WHAT IS BEING ASKED:
Write how many lines in the records below include the string "thermal". No other text should be given.

### PROVIDED ENTRIES

crystal, space group, functional, A^U
Hf5Sn2Ta, I4/mmm, ML-r2SCAN meta-GGA, 0.93
CsAg, Fm-3m, ML-r2SCAN meta-GGA, 1.27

Approximate values from a learned model for materials that may not exist (not simulated directly)

We ran an ML model of a dielectric-dependent hybrid + SOC on Sr0.5Pb0.5Zr0.75Sn0.25O3/SrHf0.75Ti0.25O3 on K0.5Ag0.5Nb0.75Sb0.25O3(001) (remark: this method failed a lab check) and found that its ΔE_c (SrHf0.75Ti0.25O3 relative to Sr0.5Pb0.5Zr0.75Sn0.25O3) is -0.38 eV.

We ran ML-r2SCAN+rVV10 on HfS3Sc (space group P21/m, no. 11) and found that its estimated bandgap energy is 0.00 eV.

We ran ML-r2SCAN on crystalline Hf3NbC4 on amorphous ZrO2 with 4.5 O/nm² between them (remark: a learned potential made the glass) and found that its work of separation with slabs frozen at the interface geometry is 4.13 J/m2.

We ran ML-r2SCAN+rVV10 on In-Ge-Ga-O glass (cation ratio In:Ge:Ga = 50:38:12) (remark: a learned potential made the glass) and found that its Young's modulus is 95 GPa.

When amorphous Si40Mg39Sc21 oxide is calculated with ML-r2SCAN (remark: a learned potential made the glass), the estimated energy gap including band tails is 4.31 eV.

We ran ML-r2SCAN on amorphous SiO2/HfO2 with an oxide layer of 50% Al and 50% Ra (remark: a learned potential made the glass; this method failed a lab check; the HfO2 is largely crystalline) and found that its Vth change is -0.607 V.

When BaIn2Se4 (space group Cccm) (at 300 K) is calculated with ML-r2SCAN+rVV10, the lattice thermal conductivity κ_l in the absence of isotopic disorder is 2.03 W/m·K.

When AlBa3O (space group Pm-3m, no. 221) is calculated with ML-r2SCAN+rVV10, the ΔE_f is -1.26 eV atom⁻¹.

We ran ML-r2SCAN on AgAuO2 (space group P21/c, no. 14) and found that its electron effective mass m* is 0.87 m_e.

We ran ML-r2SCAN on Au4Cu2Y (space group I4/mmm, no. 139) and found that its unscreened plasma frequency is 5.12 eV.

When Ga2Mg2N4Sr (space group Cc, no. 9) is calculated with ML-r2SCAN, the high-frequency dielectric constant ε_∞ (r2SCAN) is 5.37.

When the Co3Fe2Sn(2 0 1) surface (space group P4/nmm, no. 129) is calculated with ML-r2SCAN, the H adsorption energy (r2SCAN) is -0.70 eV.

non-crystalline Ge30Sb9Se28Te33 | ML-r²SCAN+D3 (remark: a learned potential made the glass) | formation energy: 0.0 eV per atom
amorphous Si55Al40Y5 oxynitride with 33% N | ML-r2SCAN (remark: a learned potential made the glass) | formation energy: -2.3 eV per atom
non-crystalline Al0.48Si0.41Mg0.11O1.65 | ML-r2SCAN (remark: a learned potential made the glass) | formation energy: -3.0 eV per atom
non-crystalline As15Se42Si39Te4 | ML-r²SCAN+D3 (remark: a learned potential made the glass) | formation energy: -0.2 eV per atom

Machine-learning estimates for possibly hypothetical materials:

1. Ga0.8125Al0.1875As/Ge heterojunction on GaSb(001): ML-HSE06 + SOC (remark: this method failed a lab check) conduction band discontinuity ΔEc (positive if higher in the second layer) -0.20 eV
2. MgS/Al0.25Ga0.75As0.25P0.75 heterojunction on AlAs0.8125Sb0.1875(001): ML-HSE06 + SOC (remark: this method failed a lab check) conduction band discontinuity ΔEc (positive if higher in the second layer) -0.50 eV
3. In0.375Ga0.625As0.0625Sb0.9375/In0.25Al0.75Sb on InAs0.5625Sb0.4375(001): ML-HSE06 + SOC (remark: this method failed a lab check) conduction band discontinuity ΔEc (positive if higher in the second layer) 0.89 eV
4. In0.25Ga0.75Sb/In0.125Ga0.875As0.25Sb0.75 on GaSb(001): ML-HSE06 + SOC (remark: this method failed a lab check) conduction band discontinuity ΔEc (positive if higher in the second layer) -0.22 eV
5. In0.375Al0.625As0.8125P0.1875/GaAs0.9375Sb0.0625 on In0.6875Ga0.3125P(001): ML-HSE06 + SOC (remark: this method failed a lab check) conduction band discontinuity ΔEc (positive if higher in the second layer) -0.48 eV
6. In0.5625Al0.125Ga0.3125As/Al0.125In0.875P heterojunction on AlAs0.375Sb0.625(001): ML-HSE06 + SOC (remark: this method failed a lab check) conduction band discontinuity ΔEc (positive if higher in the second layer) 0.41 eV
7. Ga0.0625Al0.9375As/Al0.9375In0.0625P heterojunction on GaP(001): ML-HSE06 + SOC (remark: this method failed a lab check) conduction band discontinuity ΔEc (positive if higher in the second layer) -0.12 eV
8. In0.5Ga0.5As/In0.5Al0.5As0.375P0.625 on In0.5Al0.5As0.375P0.625(001): ML-HSE06 + SOC (remark: this method failed a lab check) conduction band discontinuity ΔEc (positive if higher in the second layer) 0.67 eV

Properties predicted by machine learning for materials that may not exist

CrP2/6H-SiC(000-1)
functional: ML-r2SCAN
interface energy E_int: 1.77 J/m2

NbRh3/InAlAs2(001)
functional: ML-r2SCAN
interface energy E_int: 0.64 J/m2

Surrogate-model predictions for real and hypothetical materials (not simulated directly)

With ML-r²SCAN, we obtain for monoclinic K2C2O4 (potassium ethanedioate) (space group P21/c) (remark: without LO-TO splitting) a maximum zone-center phonon frequency (no LO-TO splitting) of 1652 cm^-1.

ML-HSE06 + spin-orbit coupling predicts that the junction between CdMgSe (Cd content 31.25%) and InAlAs (In content 50%) on a (110) InP substrate (remark: this method failed a lab check) has an electron barrier from the first layer into the second of -0.1 eV.
ML-r2SCAN+U predicts that a (10-10)-oriented surface of Sr2VO3 in P-3m1 has a surface energy of 1.3 J/m².
ML-r2SCAN+rVV10 gives Fm-3m TaC(100) on P63/mmc ScAl3C3(10-10) (remark: this method failed a lab check) a work of separation of 1.5 J/m².
ML-DFT-r2SCAN predicts that a neutral bismuth vacancy defect in Ga8BiSb7 in F-43m (Bi-rich growth conditions) has a defect formation energy of 2.3 eV.
ML-r2SCAN+rVV10 with HSE06 band edges predicts that Ba3V2O8(0001)/MgF2(110) has a valence offset (film less substrate) of 5.2 eV.
ML-DFT-r2SCAN predicts that RhSbO4 in P21/c (at a temperature of 300 K) has an isotopically pure lattice thermal conductivity of 32 W/(m K).
ML-r2SCAN with HSE06's shift gives glassy silicon boron barium oxynitride (Si0.64B0.3Ba0.06O1.029N0.507) (remark: a learned potential made the glass; this method failed a lab check) an estimated Tauc gap of 5.3 eV.
ML-r2SCAN+rVV10 predicts that Ra2SmInSe5 in Cmc21 has a static permittivity of 13.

Estimates, from a fitted model

Columns: ML-estimated enthalpy of formation [eV atom⁻¹]; ML-estimated Youngs modulus [GPa]; ML-estimated thermal conductivity k [W/(cm K)]; ML-estimated Debye characteristic temperature [K]
K₄Si₅O₁₂ is -2.9 68 0.024 451
Al₂Ge [#225] is -0.04 73 0.48 344
IrSe is -0.17 140 0.19 232
gallium(I) iodide is -0.43 28 0.011 155
Si₂NiO₅ is -2.6 180 0.064 668
MnMoSe4 is -0.60 46 0.051 196
Ca₂MnGe₂O₇ is -2.5 68 0.023 369
CsC is -0.02 15 0.015 123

{"formula": "ErPdSb", "sg": "Pnma", "xc": "ML-DFT-r2SCAN", "mass density [g/cm³]": 10}
{"formula": "Pd9InBi2", "sg": "P4/mmm", "xc": "ML-DFT-r2SCAN", "resistivity–mean free path product along the worst axis [×10⁻¹⁶ Ω m²]": 41}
formula, space group, method, result
Fr2HfO11Si4, P-4m2, ML-DFT (r2SCAN), mh* 4.8 mₑ
K3BeCl5, I4/mcm, ML-DFT (r2SCAN), mh* 3.4 mₑ
BaGa2Se2Te2, Cccm, ML-r²SCAN+rVV10, mh* 0.69 mₑ
Ga10H14S2, C2/c, ML-r²SCAN+rVV10, mh* 1.31 mₑ
Ba3Fe2O8, R-3m, ML-r²SCAN+U, mh* 4.1 mₑ
KLa2Br7, Cm, ML-r²SCAN+rVV10, mh* 3.09 mₑ
ordered Nd2Mg0.4Hg0.6Se4, C2/m, ML-DFT (r2SCAN), mh* 1.28 mₑ
AgP3Se6, C2, ML-r²SCAN+rVV10, mh* 0.81 mₑ
BeMg2SSe2, Cmc21, ML-DFT (r2SCAN), mh* 1.22 mₑ
Br5ORb2Ta, I4mm, ML-r²SCAN+rVV10, mh* 1.53 mₑ
CdInSbTe, R3m, ML-r²SCAN+rVV10, mh* 0.37 mₑ
Bi2Cr3O12, C2/c, ML-r²SCAN+rVV10, mh* 2.67 mₑ
ScSb(BO3)2, P-1, ML-DFT (r2SCAN), mh* 2.33 mₑ
SrAl4Te7, Pmn21, ML-r²SCAN+rVV10, mh* 1.29 mₑ
AlAsCaO, P63mc, ML-DFT (r2SCAN), mh* 0.64 mₑ
BaZn2P2, P-3m1, ML-DFT (r2SCAN), mh* 0.43 mₑ
SrGaAlSe4, P4/nbm, ML-DFT (r2SCAN), mh* 0.92 mₑ
MgN3RbW, Cmcm, ML-DFT (r2SCAN), mh* 0.98 mₑ
Ag3In7S12, C2/m, "ML-r²SCAN+rVV10, without spin-orbit coupling, averaged at 300 K, over all directions", direction-averaged hole mass 1.02 mₑ
C9Li4S4, C2/c, ML-r²SCAN+rVV10, mh* 1.76 mₑ
AsCsMnO7P, P41, ML-r²SCAN+U, mh* 6.4 mₑ
SrSn2I6, C2/m, ML-r²SCAN+rVV10, mh* 1.08 mₑ
Fe2Mo3Na4O14, R3m, ML-r²SCAN+U, mh* 7.3 mₑ
F6RbTl2W, C2/m, ML-r²SCAN+U, mh* 16.6 mₑ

# Neural-network predictions for possibly hypothetical materials (not simulated directly)

ML-DFT-r2SCAN run on tetragonal GeSi₂N₄ [#122] finished: mean electron mass = 0.47 electron masses
ML-r2SCAN+rVV10 run on HfRuI6 [P-31m] finished: mean electron mass = 1.71 electron masses
ML-r2SCAN+rVV10 run on monoclinic SnCu₆Cd₃Ge₂S₁₂ [#14] finished: mean electron mass = 0.155 electron masses
ML-r2SCAN+rVV10 run on monoclinic ordered Na₂Sn₀.₅Ge₀.₅BrCl₃ [#8] finished: mean electron mass = 0.67 electron masses
ML-r2SCAN+rVV10 run on monoclinic InAgAsO₅ [#12] finished: mean electron mass = 5.0 electron masses
ML-r2SCAN+U run on monoclinic SnNiMgBF₁₁ [#4] finished: mean electron mass = 1.81 electron masses
ML-r2SCAN+rVV10 run on NaTlAl2Cl8 [R-3] finished: mean electron mass = 1.09 electron masses
ML-r2SCAN+rVV10 run on monoclinic CsHS [#12] finished: mean electron mass = 0.54 electron masses
ML-r2SCAN+rVV10 run on triclinic MoO₂F₄ [#2] finished: mean electron mass = 14.7 electron masses
ML-DFT-r2SCAN run on orthorhombic B₂AlN₃ [#36] finished: mean electron mass = 0.54 electron masses
ML-DFT-r2SCAN run on tetragonal TcCa₂O₄ [#139] finished: mean electron mass = 0.92 electron masses
ML-DFT-r2SCAN run on orthorhombic ordered ZnTe₀.₈Se₀.₂ [#68] finished: mean electron mass = 0.148 electron masses
ML-r2SCAN+U run on monoclinic Cr₄Zn₂Ti₃Ge₃O₂₂ [#4] finished: mean electron mass = 7.3 electron masses
ML-r2SCAN+rVV10 run on triclinic C₁₆H₁₆CdN₆O₈ [#2] finished: mean electron mass = 10.2 electron masses
ML-DFT-r2SCAN run on triclinic Ag₄Cs₂Se₃F₁₈ [#2] finished: mean electron mass = 3.0 electron masses
ML-DFT-r2SCAN run on tetragonal VZn₄Li₃S₈ [#81] finished: mean electron mass = 3.1 electron masses
ML-DFT-r2SCAN run on monoclinic ordered Rb₀.₅Li₀.₅F [#15] finished: mean electron mass = 0.55 electron masses
ML-r2SCAN+rVV10 run on monoclinic NbBr₄ [#12] finished: mean electron mass = 2.12 electron masses
ML-r2SCAN+U run on trigonal GaGeSbO₆ [#163] finished: mean electron mass = 0.239 electron masses
ML-DFT-r2SCAN run on Ba3ZnSi2O8 [C2/c] finished: mean electron mass = 0.47 electron masses
ML-r2SCAN+rVV10 run on C28H18N6O10Zn2 [P-1] finished: mean electron mass = 7.6 electron masses
ML-r2SCAN+U run on tetragonal Pa₂SrK₂O₇ [#139] finished: mean electron mass = 19.6 electron masses
ML-DFT-r2SCAN run on monoclinic Bi₃O₄F [#5] finished: mean electron mass = 0.72 electron masses
ML-r2SCAN+rVV10 run on triclinic C₁₃H₁₃O₅PW [#2] finished: mean electron mass = 6.9 electron masses
ML-r2SCAN+rVV10 run on monoclinic TlK₂Cs₃I₆ [#12] finished: mean electron mass = 0.70 electron masses
ML-r2SCAN+rVV10 run on monoclinic ordered Bi₂TeSI₁.₂Br₀.₈ [#8] finished: mean electron mass = 0.31 electron masses
ML-r2SCAN+U run on α-Ni₂SiO₄ finished: mean electron mass = 10.7 electron masses
ML-r2SCAN+rVV10 run on orthorhombic AlSr₂SbTe₅ [#36] finished: mean electron mass = 0.37 electron masses
ML-r2SCAN+rVV10 run on orthorhombic ZnSiSe₂ [#62] finished: mean electron mass = 0.46 electron masses
ML-r2SCAN+U+rVV10 run on triclinic Co₂FeRbK₃Br₁₂ [#2] finished: mean electron mass = 14.9 electron masses
ML-r2SCAN+rVV10 run on P2Br3O9F7 [Pmc21] finished: mean electron mass = 5.5 electron masses
ML-r2SCAN+rVV10 run on rhombohedral TbNaS₂ [#166] finished: mean electron mass = 0.53 electron masses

######

COMPLETED EXERCISE:
3